◆ **Work request**
Identify every line in the records below that contains the word "Pnma", and copy each of those lines.

(Saved entries)
1. Pt$_{3}$Rb$_{2}$O$_{4}$ (space group Fddd, No. 70), substitutional Sb impurity at the O site: ML-HSE06 (remark: further charges may be stable) acceptor ionization energy (0/−) 1.20 eV
2. ordered W$_{0.5}$Mo$_{0.5}$S$_{2}$ (space group P-6m2, No. 187), substitutional Co impurity at the W site: ML-r2SCAN+rVV10 with HSE06 band edges (remark: further charges may be stable) acceptor ionization energy (0/−) 0.69 eV
3. magnesium molybdate (space group C2/m, No. 12), substitutional N impurity at the O site: ML-HSE06 (remark: further charges may be stable) acceptor ionization energy (0/−) 1.93 eV
4. hexagonal europium indium phosphide EuIn<sub>2</sub>P<sub>2</sub> (space group No. 194), phosphorus vacancy (V<sub>P</sub>): ML-DD-RSH-CAM (remark: further charges may be stable) acceptor ionization energy (0/−) 0.43 eV
5. manganese(IV) oxide (space group P4$_{1}$2$_{1}$2, No. 92), substitutional Sn impurity at the Mn site: ML-DD-RSH-CAM (remark: further charges may be stable) acceptor ionization energy (0/−) 3.11 eV
6. Cd$_{2}$SrSb$_{2}$ (space group Pnma, No. 62), substitutional W impurity at the Sb site: ML-HSE06 (remark: further charges may be stable) acceptor ionization energy (0/−) 0.14 eV
7. ErKO$_{2}$ (space group R-3m, No. 166), substitutional Cr impurity at the Er site: ML-r2SCAN with HSE06 band edges (remark: further charges may be stable; 4f levels left out) acceptor ionization energy (0/−) 4.55 eV
8. ZnLaAsO (space group P4/nmm, No. 129), substitutional Li impurity at the Zn site: ML-HSE06 (remark: further charges may be stable) acceptor ionization energy (0/−) 0.01 eV
9. Zn$_{4}$P$_{2}$O$_{9}$ (space group P2$_{1}$, No. 4), substitutional As impurity at the P site: ML-HSE06 (remark: further charges may be stable) acceptor ionization energy (0/−) 4.70 eV
10. magnesium selenide (space group P6$_{3}$mc, No. 186), substitutional N impurity at the Se site: ML-DD-RSH-CAM (remark: further charges may be stable) acceptor ionization energy (0/−) 1.33 eV
11. MgSrSi (space group Pnma, No. 62), missing Sr atom: ML-HSE06 (remark: further charges may be stable) acceptor ionization energy (0/−) 0.00 eV
12. BiPSe$_{3}$S (space group P-1, No. 2), substitutional N impurity at the Se site: ML-HSE06 (remark: further charges may be stable) acceptor ionization energy (0/−) 0.34 eV
13. silicon(IV) sulfide (space group P2$_{1}$/c, No. 14), substitutional N impurity at the S site: ML-HSE06 (remark: further charges may be stable) acceptor ionization energy (0/−) 1.23 eV
14. Hg$_{3}$K$_{2}$Ge$_{2}$S$_{8}$ (space group P-1, No. 2), missing Ge atom: ML-HSE06 (remark: further charges may be stable) acceptor ionization energy (0/−) 1.91 eV
15. GaCuSrP$_{2}$ (space group P2$_{1}$/c, No. 14), missing P atom: ML-DD-RSH-CAM (remark: further charges may be stable) acceptor ionization energy (0/−) 0.66 eV
16. MgCa$_{2}$As$_{2}$ (space group Cmc2$_{1}$, No. 36), substitutional Li impurity at the Mg site: ML-r2SCAN+rVV10 with HSE06 band edges (remark: further charges may be stable) acceptor ionization energy (0/−) 0.05 eV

◆ **Exercise answer**
6. Cd$_{2}$SrSb$_{2}$ (space group Pnma, No. 62), substitutional W impurity at the Sb site: ML-HSE06 (remark: further charges may be stable) acceptor ionization energy (0/−) 0.14 eV
11. MgSrSi (space group Pnma, No. 62), missing Sr atom: ML-HSE06 (remark: further charges may be stable) acceptor ionization energy (0/−) 0.00 eV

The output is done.